__ABOUT THIS EXERCISE__. Filter the records below and copy every line containing the word "Cmcm".

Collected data
• • • •
Computed values

elemental boron (B) (Pnnm); AMSET (on r2SCAN's bands); mobility of electrons in the cell: 489.8 cm²/(V s); mobility of holes in the cell: 292.1 cm²/(V s)
B6 O18 Sr7 Zr1 (R3̄); hybrid DFT (HSE06); computed least direct gap: 5.89 eV
Ge2 Te3 (P3̄1m); r2SCAN+rVV10; bulk modulus: 32 GPa
Y2MnFeO6 (P21/c); the RPA on the spins' coupling (on r2SCAN+U's orbitals); lead of parallel spins by the RPA: -95 meV per magnetic atom
PrMn2Si2 (I4/mmm); DFT (r2SCAN); density: 5.65 g/cm³; energy above competing phases: -82 meV/atom; states at Fermi level: 0.61 per eV per atom; vs measured: density = 5.94 g/cm³ (ThCr2Si2 type, powder, 293 K, from lattice constants, neutron diffraction)
Al2 Ca1 O7 Sb2 (R32); hybrid DFT (HSE06); computed band gap: 4.3 eV
tetragonal TiRh; DFT (r2SCAN) (remark: the magnetic order is undecided); largest atomic moment: 0.28 μB; magnetisation: 0.00 T; size of the spin polarisation at Fermi level: 0.00 %; lead of parallel spins over the best other order: -2 meV per magnetic atom
Mo2 Ta1 (I4/mmm); DFT (r2SCAN); bulk modulus: 254 GPa
As3 Cu1 Sn2 (Cc); DFT (r2SCAN); density: 5.69 g/cm³; energy above competing phases: -48 meV/atom; cohesive energy: 3.27 eV/atom; states at Fermi level: 0.01 per eV per atom
Fe1 Nb4 P1 (I422), double counting: fixed, bands: pbesol, kelvin: 600; PBEsol+DMFT at 600 K with a fixed double counting, paramagnetic; paramagnet's gap by DMFT: 0.0 eV; mass enhancement by DMFT: 1.18; electronic heat capacity coefficient γ by DMFT, per formula unit: 18.5 mJ/(mol K²); paramagnet's largest lasting local moment along one axis by DMFT: 0.35 μB; largest instantaneous local moment along one axis by DMFT: 1.82 μB
K2NaAlF6 (Fm-3m); diffusion Monte Carlo on cohesion (with LDA's fixed nodes); cohesive energy by diffusion Monte Carlo: 4.694 eV per atom
Br1 Fe1 O3 Sr2 (P4/nmm); r2SCAN+U+rVV10; computed band gap: 2.9 eV
Cu1 S4 Ti1 Zr1 (Imma); DFT (r2SCAN); formation energy: -1.4 eV per atom
Al3 Mn1 Ta2 (Cmcm); DFT (r2SCAN); bulk modulus: 163 GPa
Gd1 Mg1 Sn1 (I4/mmm); DFT (r2SCAN); shear modulus: 40 GPa; Young's modulus: 97 GPa
Fe5 Ir7 (Cmmm), (061) slab; DFT (r2SCAN); work function: 5.1 eV
Ge1 S4 Zn2 (I4̄2m), (211) slab; DFT (r2SCAN); surface energy: 0.5 J/m²
Zr2TiN (Immm); DFT (r2SCAN); computed band gap: 0.0 eV
Mn4 Si2 Tm1 (P4₂/mnm); DFT (r2SCAN); bulk modulus: 81 GPa
Ce1 N2 Sr1 (R3̄m); hybrid DFT (HSE06); computed band gap: 2.1 eV
Co2 Sc3 Si3 (Cmcm), (010) slab; DFT (r2SCAN); work function: 3.3 eV
LiZnSb (F-43m), (331) surface; DFT (r2SCAN); surface energy: 0.4 J/m²
Na2 Pb3 S4 (C2/m); hybrid DFT (HSE06); computed band gap: 2.0 eV
Li2SrCl4 (I-4); diffusion Monte Carlo on cohesion (with LDA's fixed nodes); cohesive energy by diffusion Monte Carlo: 3.854 eV per atom
Pt1 Te2 Th1 (P3m1); rev-vdW-DF2; volume: 31 Å³ per atom
Ce1 Ga1 Pd2 Si1 (P4/nmm); DFT (r2SCAN); shear modulus: 39 GPa; Young's modulus: 106 GPa
Ge1 N3 P1 (Cc); DFT (r2SCAN); formation energy: -0.3 eV per atom
Cu1 O24 Sr8 W3 Y4 (P1̄); hybrid DFT (HSE06); volume: 14 Å³ per atom
antiperovskite tetramanganese nitride (Pm3̄m); DFT (r2SCAN); density: 6.20 g/cm³; energy above competing phases: -17 meV/atom; cohesive energy: 3.85 eV/atom; states at Fermi level: 0.44 per eV per atom; vs measured: density = 6.789 g/cm³ (X-ray density)
Li2 Sb1 Se3 (P1̄), (101) slab; DFT (r2SCAN); surface energy: 0.2 J/m²
Gd1 O4 V2 (I4₁/amd); DFT (r2SCAN); computed band gap: 0.6 eV
ferberite (ferrous tungstate); r2SCAN+U+rVV10; formation energy: -2.1 eV per atom; vs measured: formation enthalpy = -276 kcal/mol (298 K)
• • • •
__WRITTEN SOLUTION__.
Al3 Mn1 Ta2 (Cmcm); DFT (r2SCAN); bulk modulus: 163 GPa
Co2 Sc3 Si3 (Cmcm), (010) slab; DFT (r2SCAN); work function: 3.3 eV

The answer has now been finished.